* TO DO
The entire listing below is to be transcribed without a single slip.

* RECORDS PROVIDED
First-principles data

crystal  space group  functional  theoretical excess of the least direct gap over the band gap by DD-RSH-CAM [eV]
GeSiSe4  P21  DD-RSH-CAM with spin-orbit coupling  0.26
CaBAsO5  P2_1/c  DD-RSH-CAM with spin-orbit coupling  0.15
CaTeO4  Pbcn  DD-RSH-CAM with spin-orbit coupling  0.00
AlTaN2  P6_3/mmc  DD-RSH-CAM with spin-orbit coupling  0.43
LiAgScInO4  P2_1/m  DD-RSH-CAM with spin-orbit coupling  0.02
CdBe4Te5  C2  DD-RSH-CAM with spin-orbit coupling  0.02
akimotoite (MgSiO3)  R-3  DD-RSH-CAM  0.08
HgZn6O7  P6_3  DD-RSH-CAM with spin-orbit coupling  0.00
Sr3Cd2As2S2  R-3m  DD-RSH-CAM with spin-orbit coupling  0.04
LiZnI3  P1  DD-RSH-CAM with spin-orbit coupling  0.00
O3-NaScO2  -  DD-RSH-CAM  0.54
HgZn2Si3As6  I212121  DD-RSH-CAM with spin-orbit coupling  0.00
NaLaTi2O6  Pmn21  DD-RSH-CAM with spin-orbit coupling  0.06
alacranite (As8S9)  -  DD-RSH-CAM with spin-orbit coupling  0.00
Cu5AlS4  I-4  DD-RSH-CAM with spin-orbit coupling  0.05
AlAsO4  P-1  DD-RSH-CAM with spin-orbit coupling  0.06
Na3BN2  P2_1/c  DD-RSH-CAM  0.17
Zn4GeTe5  I-4  DD-RSH-CAM with spin-orbit coupling  0.33
RuSbS  Pbca  DD-RSH-CAM with spin-orbit coupling  0.00
Al3BN4  Pmn21  DD-RSH-CAM  0.11
Bi2Zn3S6  I-43m  DD-RSH-CAM with spin-orbit coupling  0.04
Sr3AgAsTe2  P6_3/mmc  DD-RSH-CAM with spin-orbit coupling  0.00
Sc4Se3SCl4  Cmm2  DD-RSH-CAM with spin-orbit coupling  0.13
AlP  P6_3  DD-RSH-CAM  0.28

* RESULT OF THIS EXERCISE
First-principles data

crystal  space group  functional  theoretical excess of the least direct gap over the band gap by DD-RSH-CAM [eV]
GeSiSe4  P21  DD-RSH-CAM with spin-orbit coupling  0.26
CaBAsO5  P2_1/c  DD-RSH-CAM with spin-orbit coupling  0.15
CaTeO4  Pbcn  DD-RSH-CAM with spin-orbit coupling  0.00
AlTaN2  P6_3/mmc  DD-RSH-CAM with spin-orbit coupling  0.43
LiAgScInO4  P2_1/m  DD-RSH-CAM with spin-orbit coupling  0.02
CdBe4Te5  C2  DD-RSH-CAM with spin-orbit coupling  0.02
akimotoite (MgSiO3)  R-3  DD-RSH-CAM  0.08
HgZn6O7  P6_3  DD-RSH-CAM with spin-orbit coupling  0.00
Sr3Cd2As2S2  R-3m  DD-RSH-CAM with spin-orbit coupling  0.04
LiZnI3  P1  DD-RSH-CAM with spin-orbit coupling  0.00
O3-NaScO2  -  DD-RSH-CAM  0.54
HgZn2Si3As6  I212121  DD-RSH-CAM with spin-orbit coupling  0.00
NaLaTi2O6  Pmn21  DD-RSH-CAM with spin-orbit coupling  0.06
alacranite (As8S9)  -  DD-RSH-CAM with spin-orbit coupling  0.00
Cu5AlS4  I-4  DD-RSH-CAM with spin-orbit coupling  0.05
AlAsO4  P-1  DD-RSH-CAM with spin-orbit coupling  0.06
Na3BN2  P2_1/c  DD-RSH-CAM  0.17
Zn4GeTe5  I-4  DD-RSH-CAM with spin-orbit coupling  0.33
RuSbS  Pbca  DD-RSH-CAM with spin-orbit coupling  0.00
Al3BN4  Pmn21  DD-RSH-CAM  0.11
Bi2Zn3S6  I-43m  DD-RSH-CAM with spin-orbit coupling  0.04
Sr3AgAsTe2  P6_3/mmc  DD-RSH-CAM with spin-orbit coupling  0.00
Sc4Se3SCl4  Cmm2  DD-RSH-CAM with spin-orbit coupling  0.13
AlP  P6_3  DD-RSH-CAM  0.28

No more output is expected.